Scan the records below for the line containing "Q: What does DFT-PBEsol give for YRh5" and the line containing "Answer: enthalpy of formation -0.26 eV atom⁻¹". Copy both, plus every line between, exactly.
BEGIN Data under study
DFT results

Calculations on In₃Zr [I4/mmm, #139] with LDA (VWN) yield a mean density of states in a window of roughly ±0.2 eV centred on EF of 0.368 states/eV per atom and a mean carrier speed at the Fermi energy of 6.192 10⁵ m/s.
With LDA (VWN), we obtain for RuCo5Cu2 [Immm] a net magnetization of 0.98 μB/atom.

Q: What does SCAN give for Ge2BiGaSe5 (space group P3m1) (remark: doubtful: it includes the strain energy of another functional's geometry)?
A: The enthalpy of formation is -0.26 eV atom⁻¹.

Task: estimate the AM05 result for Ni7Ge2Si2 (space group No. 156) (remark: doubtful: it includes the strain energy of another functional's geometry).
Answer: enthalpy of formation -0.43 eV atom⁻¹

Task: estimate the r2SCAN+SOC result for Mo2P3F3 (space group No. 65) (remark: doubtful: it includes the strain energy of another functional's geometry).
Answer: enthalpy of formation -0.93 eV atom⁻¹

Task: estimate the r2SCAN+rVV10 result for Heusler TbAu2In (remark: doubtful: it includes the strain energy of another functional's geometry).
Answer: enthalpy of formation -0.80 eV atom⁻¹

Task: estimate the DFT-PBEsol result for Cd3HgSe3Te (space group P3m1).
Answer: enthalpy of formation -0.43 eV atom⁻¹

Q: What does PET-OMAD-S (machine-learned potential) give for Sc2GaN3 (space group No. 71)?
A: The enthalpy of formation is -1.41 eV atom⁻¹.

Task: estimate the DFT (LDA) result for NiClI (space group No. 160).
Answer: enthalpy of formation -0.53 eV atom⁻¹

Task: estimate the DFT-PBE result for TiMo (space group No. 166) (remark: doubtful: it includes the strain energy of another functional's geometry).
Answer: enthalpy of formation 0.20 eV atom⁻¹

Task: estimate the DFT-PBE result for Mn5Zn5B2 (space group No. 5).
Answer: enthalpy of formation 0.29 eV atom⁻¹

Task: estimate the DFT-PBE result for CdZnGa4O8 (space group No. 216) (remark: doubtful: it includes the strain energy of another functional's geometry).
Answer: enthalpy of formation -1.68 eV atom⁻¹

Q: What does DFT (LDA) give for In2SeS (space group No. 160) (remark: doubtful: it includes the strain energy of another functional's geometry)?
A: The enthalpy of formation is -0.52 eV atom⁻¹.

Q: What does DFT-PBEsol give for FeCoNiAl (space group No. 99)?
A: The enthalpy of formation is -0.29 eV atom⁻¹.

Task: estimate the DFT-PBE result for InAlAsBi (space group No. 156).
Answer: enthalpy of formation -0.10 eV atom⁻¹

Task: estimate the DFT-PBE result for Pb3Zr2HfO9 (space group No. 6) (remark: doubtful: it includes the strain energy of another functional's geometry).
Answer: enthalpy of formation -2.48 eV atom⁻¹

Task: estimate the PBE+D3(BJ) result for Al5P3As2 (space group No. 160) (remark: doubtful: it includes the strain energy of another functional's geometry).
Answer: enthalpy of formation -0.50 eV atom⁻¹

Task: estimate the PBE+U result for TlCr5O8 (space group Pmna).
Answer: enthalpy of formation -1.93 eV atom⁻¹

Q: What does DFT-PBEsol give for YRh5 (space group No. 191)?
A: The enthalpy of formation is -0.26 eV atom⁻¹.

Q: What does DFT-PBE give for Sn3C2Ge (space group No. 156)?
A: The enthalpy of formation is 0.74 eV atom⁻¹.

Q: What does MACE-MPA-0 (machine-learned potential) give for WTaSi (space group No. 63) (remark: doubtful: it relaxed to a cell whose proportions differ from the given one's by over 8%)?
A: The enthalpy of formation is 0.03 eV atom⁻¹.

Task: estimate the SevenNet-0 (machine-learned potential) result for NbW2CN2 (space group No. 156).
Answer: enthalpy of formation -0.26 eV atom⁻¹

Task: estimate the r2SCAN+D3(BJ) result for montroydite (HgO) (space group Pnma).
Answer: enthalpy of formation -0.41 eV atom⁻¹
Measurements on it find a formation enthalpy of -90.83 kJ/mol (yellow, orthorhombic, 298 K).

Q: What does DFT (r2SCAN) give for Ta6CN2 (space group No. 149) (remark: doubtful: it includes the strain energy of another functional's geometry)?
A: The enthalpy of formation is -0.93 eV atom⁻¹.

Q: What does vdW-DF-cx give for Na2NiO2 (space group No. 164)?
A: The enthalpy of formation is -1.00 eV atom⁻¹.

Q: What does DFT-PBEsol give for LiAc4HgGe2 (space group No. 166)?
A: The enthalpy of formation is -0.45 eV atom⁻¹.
END Data under study
▸ Completed exercise
Q: What does DFT-PBEsol give for YRh5 (space group No. 191)?
A: The enthalpy of formation is -0.26 eV atom⁻¹.

Q: What does DFT-PBE give for Sn3C2Ge (space group No. 156)?
A: The enthalpy of formation is 0.74 eV atom⁻¹.

Q: What does MACE-MPA-0 (machine-learned potential) give for WTaSi (space group No. 63) (remark: doubtful: it relaxed to a cell whose proportions differ from the given one's by over 8%)?
A: The enthalpy of formation is 0.03 eV atom⁻¹.

Task: estimate the SevenNet-0 (machine-learned potential) result for NbW2CN2 (space group No. 156).
Answer: enthalpy of formation -0.26 eV atom⁻¹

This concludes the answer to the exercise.